EXERCISE => I'd like an exact copy of every line from the start of the entries below through the line containing "[DFT (PBEsol)] ErN4Ti3", please.

━━━━━━━━

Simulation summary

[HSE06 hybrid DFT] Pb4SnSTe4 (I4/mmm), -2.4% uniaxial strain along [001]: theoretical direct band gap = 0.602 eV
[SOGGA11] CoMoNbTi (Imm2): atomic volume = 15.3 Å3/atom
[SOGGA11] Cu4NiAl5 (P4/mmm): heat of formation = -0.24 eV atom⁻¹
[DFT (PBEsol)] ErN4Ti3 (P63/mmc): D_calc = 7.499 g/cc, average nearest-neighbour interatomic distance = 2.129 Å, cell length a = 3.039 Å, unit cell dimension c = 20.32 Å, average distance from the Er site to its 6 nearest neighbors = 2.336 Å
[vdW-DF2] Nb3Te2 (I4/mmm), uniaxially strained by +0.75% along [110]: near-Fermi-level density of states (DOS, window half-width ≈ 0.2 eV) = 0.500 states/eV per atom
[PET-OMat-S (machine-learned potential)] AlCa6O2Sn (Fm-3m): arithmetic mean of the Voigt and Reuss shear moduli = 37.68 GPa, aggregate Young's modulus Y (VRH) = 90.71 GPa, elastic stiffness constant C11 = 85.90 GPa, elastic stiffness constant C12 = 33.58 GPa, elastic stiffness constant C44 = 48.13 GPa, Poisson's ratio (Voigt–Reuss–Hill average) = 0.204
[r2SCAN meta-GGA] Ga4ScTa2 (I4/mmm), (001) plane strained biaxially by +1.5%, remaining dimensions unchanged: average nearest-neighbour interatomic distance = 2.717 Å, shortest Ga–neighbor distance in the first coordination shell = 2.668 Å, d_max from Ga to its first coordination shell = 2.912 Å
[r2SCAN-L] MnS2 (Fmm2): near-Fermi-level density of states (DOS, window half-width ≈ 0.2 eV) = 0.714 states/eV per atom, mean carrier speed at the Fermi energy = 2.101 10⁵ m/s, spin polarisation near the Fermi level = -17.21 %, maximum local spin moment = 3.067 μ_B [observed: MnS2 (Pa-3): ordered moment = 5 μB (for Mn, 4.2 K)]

━━━━━━━━

RESPONSE TO THIS TASK =>
Simulation summary

[HSE06 hybrid DFT] Pb4SnSTe4 (I4/mmm), -2.4% uniaxial strain along [001]: theoretical direct band gap = 0.602 eV
[SOGGA11] CoMoNbTi (Imm2): atomic volume = 15.3 Å3/atom
[SOGGA11] Cu4NiAl5 (P4/mmm): heat of formation = -0.24 eV atom⁻¹
[DFT (PBEsol)] ErN4Ti3 (P63/mmc): D_calc = 7.499 g/cc, average nearest-neighbour interatomic distance = 2.129 Å, cell length a = 3.039 Å, unit cell dimension c = 20.32 Å, average distance from the Er site to its 6 nearest neighbors = 2.336 Å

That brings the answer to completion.